◆ **What you need to do**: Repeat all entries exactly.

Stored items:
DFT results

Task: estimate the r2SCAN result for SrAuSi3 (I4mm, No. 107).
Answer: cohesion energy 4.21 eV atom⁻¹

Task: estimate the r2SCAN result for WTe2 (Pmn21).
Answer: cohesion energy 4.29 eV atom⁻¹

Q: What does r2SCAN+rVV10 give for LuCo3B2 (P6/mmm, No. 191)?
A: The cohesion energy is 5.82 eV atom⁻¹.

Q: What does r2SCAN+rVV10 give for AgIO3 (Pca2_1, No. 29)?
A: The cohesion energy is 3.00 eV atom⁻¹.

Task: estimate the r2SCAN+rVV10 result for YAl2 (Fd-3m, No. 227).
Answer: cohesion energy 4.53 eV atom⁻¹

Task: estimate the AFQMC result for rhombohedral SbI3 (R-3, No. 148) (at the r2SCAN+rVV10 geometry).
Answer: cohesion energy 2.13 eV atom⁻¹
In the lab, it shows a cohesive energy of 1.73 eV per atom (heats of formation).

Q: What does r2SCAN+rVV10 give for BaSi2O5 (Pnma, No. 62)?
A: The cohesion energy is 6.48 eV atom⁻¹.

Task: estimate the r2SCAN+rVV10 result for Tl6SeI4 (P4/mnc, No. 128).
Answer: cohesion energy 2.71 eV atom⁻¹

Task: estimate the r2SCAN result for CdCl2-type MnCl2.
Answer: cohesion energy 3.56 eV atom⁻¹
Measurements on it find a cohesive energy of 3.5 eV per atom (heats of formation).

Task: estimate the r2SCAN result for ZrCl4 (P2/c).
Answer: cohesion energy 4.26 eV atom⁻¹
As measured, it has a cohesive energy of 4.28 eV per atom (heats of formation).

Task: estimate the r2SCAN result for LaNi (Cmcm, No. 63).
Answer: cohesion energy 4.56 eV atom⁻¹

Task: estimate the r2SCAN result for filled skutterudite CeOs4P12.
Answer: cohesion energy 5.25 eV atom⁻¹

Q: What does r2SCAN+rVV10 give for NbI5 (P-1, No. 2)?
A: The cohesion energy is 2.87 eV atom⁻¹.

Q: What does r2SCAN give for spinel CdFe2O4 (Fd-3m)?
A: The cohesion energy is 4.62 eV atom⁻¹.

Q: What does r2SCAN give for double perovskite La2MgTiO6?
A: The cohesion energy is 6.69 eV atom⁻¹.

Q: What does r2SCAN give for gamma-CuCl?
A: The cohesion energy is 3.13 eV atom⁻¹.
In the lab, it shows a cohesive energy of 596 kJ/mol (heats of formation).

Q: What does r2SCAN give for orthorhombic SiP (Cmc2_1, No. 36)?
A: The cohesion energy is 4.22 eV atom⁻¹.

Task: estimate the r2SCAN result for CeWO4Cl (Pc, No. 7).
Answer: cohesion energy 6.33 eV atom⁻¹

Q: What does r2SCAN give for Pb4Ga4GeS12 (P-421c)?
A: The cohesion energy is 3.68 eV atom⁻¹.

Q: What does r2SCAN give for α-Fe2O3 (R-3c)?
A: The cohesion energy is 5.25 eV atom⁻¹.
As measured, Fe2O3 (R-3c) has a cohesive energy of 4.97 eV per atom.

Task: estimate the r2SCAN result for monoclinic InNbO4.
Answer: cohesion energy 5.88 eV atom⁻¹

Task: estimate the r2SCAN result for spinel Co3O4.
Answer: cohesion energy 5.01 eV atom⁻¹
As measured, Co3O4 (Fd-3m) has a cohesive energy of 3162 kJ/mol (298.15 K, atomisation enthalpy at 298 K).

Task: estimate the r2SCAN result for Fe4O5 (Cmcm).
Answer: cohesion energy 5.15 eV atom⁻¹

Task: estimate the r2SCAN result for Ru2Si3 (Pbcn, No. 60).
Answer: cohesion energy 5.94 eV atom⁻¹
Computed values

- Ti<sub>3</sub>RhZn<sub>2</sub>(110) surface (P4mm, #99), 8.8 Å thick layer: DFT (r2SCAN) specific surface energy 1.90 J/m^2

◆ **Result**:
DFT results

Task: estimate the r2SCAN result for SrAuSi3 (I4mm, No. 107).
Answer: cohesion energy 4.21 eV atom⁻¹

Task: estimate the r2SCAN result for WTe2 (Pmn21).
Answer: cohesion energy 4.29 eV atom⁻¹

Q: What does r2SCAN+rVV10 give for LuCo3B2 (P6/mmm, No. 191)?
A: The cohesion energy is 5.82 eV atom⁻¹.

Q: What does r2SCAN+rVV10 give for AgIO3 (Pca2_1, No. 29)?
A: The cohesion energy is 3.00 eV atom⁻¹.

Task: estimate the r2SCAN+rVV10 result for YAl2 (Fd-3m, No. 227).
Answer: cohesion energy 4.53 eV atom⁻¹

Task: estimate the AFQMC result for rhombohedral SbI3 (R-3, No. 148) (at the r2SCAN+rVV10 geometry).
Answer: cohesion energy 2.13 eV atom⁻¹
In the lab, it shows a cohesive energy of 1.73 eV per atom (heats of formation).

Q: What does r2SCAN+rVV10 give for BaSi2O5 (Pnma, No. 62)?
A: The cohesion energy is 6.48 eV atom⁻¹.

Task: estimate the r2SCAN+rVV10 result for Tl6SeI4 (P4/mnc, No. 128).
Answer: cohesion energy 2.71 eV atom⁻¹

Task: estimate the r2SCAN result for CdCl2-type MnCl2.
Answer: cohesion energy 3.56 eV atom⁻¹
Measurements on it find a cohesive energy of 3.5 eV per atom (heats of formation).

Task: estimate the r2SCAN result for ZrCl4 (P2/c).
Answer: cohesion energy 4.26 eV atom⁻¹
As measured, it has a cohesive energy of 4.28 eV per atom (heats of formation).

Task: estimate the r2SCAN result for LaNi (Cmcm, No. 63).
Answer: cohesion energy 4.56 eV atom⁻¹

Task: estimate the r2SCAN result for filled skutterudite CeOs4P12.
Answer: cohesion energy 5.25 eV atom⁻¹

Q: What does r2SCAN+rVV10 give for NbI5 (P-1, No. 2)?
A: The cohesion energy is 2.87 eV atom⁻¹.

Q: What does r2SCAN give for spinel CdFe2O4 (Fd-3m)?
A: The cohesion energy is 4.62 eV atom⁻¹.

Q: What does r2SCAN give for double perovskite La2MgTiO6?
A: The cohesion energy is 6.69 eV atom⁻¹.

Q: What does r2SCAN give for gamma-CuCl?
A: The cohesion energy is 3.13 eV atom⁻¹.
In the lab, it shows a cohesive energy of 596 kJ/mol (heats of formation).

Q: What does r2SCAN give for orthorhombic SiP (Cmc2_1, No. 36)?
A: The cohesion energy is 4.22 eV atom⁻¹.

Task: estimate the r2SCAN result for CeWO4Cl (Pc, No. 7).
Answer: cohesion energy 6.33 eV atom⁻¹

Q: What does r2SCAN give for Pb4Ga4GeS12 (P-421c)?
A: The cohesion energy is 3.68 eV atom⁻¹.

Q: What does r2SCAN give for α-Fe2O3 (R-3c)?
A: The cohesion energy is 5.25 eV atom⁻¹.
As measured, Fe2O3 (R-3c) has a cohesive energy of 4.97 eV per atom.

Task: estimate the r2SCAN result for monoclinic InNbO4.
Answer: cohesion energy 5.88 eV atom⁻¹

Task: estimate the r2SCAN result for spinel Co3O4.
Answer: cohesion energy 5.01 eV atom⁻¹
As measured, Co3O4 (Fd-3m) has a cohesive energy of 3162 kJ/mol (298.15 K, atomisation enthalpy at 298 K).

Task: estimate the r2SCAN result for Fe4O5 (Cmcm).
Answer: cohesion energy 5.15 eV atom⁻¹

Task: estimate the r2SCAN result for Ru2Si3 (Pbcn, No. 60).
Answer: cohesion energy 5.94 eV atom⁻¹
Computed values

- Ti<sub>3</sub>RhZn<sub>2</sub>(110) surface (P4mm, #99), 8.8 Å thick layer: DFT (r2SCAN) specific surface energy 1.90 J/m^2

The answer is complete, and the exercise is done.